Show every line in the entries below where the word "method" appears.

▶ **Stored data**
*** Block opens ***

Neural-network predictions for materials that may not exist (not first-principles results):

According to ML-r²SCAN, CaTlS₂ (No. 123) has an estimated band-gap energy of 0.00 eV.
According to ML-r2SCAN+rVV10 with HSE06 band edges, single-layer SnSe₂ on a Pt (111) electrode (remark: this method failed a lab check) has an Ec − EF at the interface of 0.11 eV.
According to ML-r²SCAN, Am₂RuMoO₈ (No. 1) has an electron effective mass of 7.6 m0.
According to ML-r2SCAN+rVV10, Pnnm RuSb2(101) on P4/nmm LaCuOS(001) (remark: this method failed a lab check) has a work of separation per unit area of 1.48 J/m².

*** Block closes ***

▶ **Output below**
According to ML-r2SCAN+rVV10 with HSE06 band edges, single-layer SnSe₂ on a Pt (111) electrode (remark: this method failed a lab check) has an Ec − EF at the interface of 0.11 eV.
According to ML-r2SCAN+rVV10, Pnnm RuSb2(101) on P4/nmm LaCuOS(001) (remark: this method failed a lab check) has a work of separation per unit area of 1.48 J/m².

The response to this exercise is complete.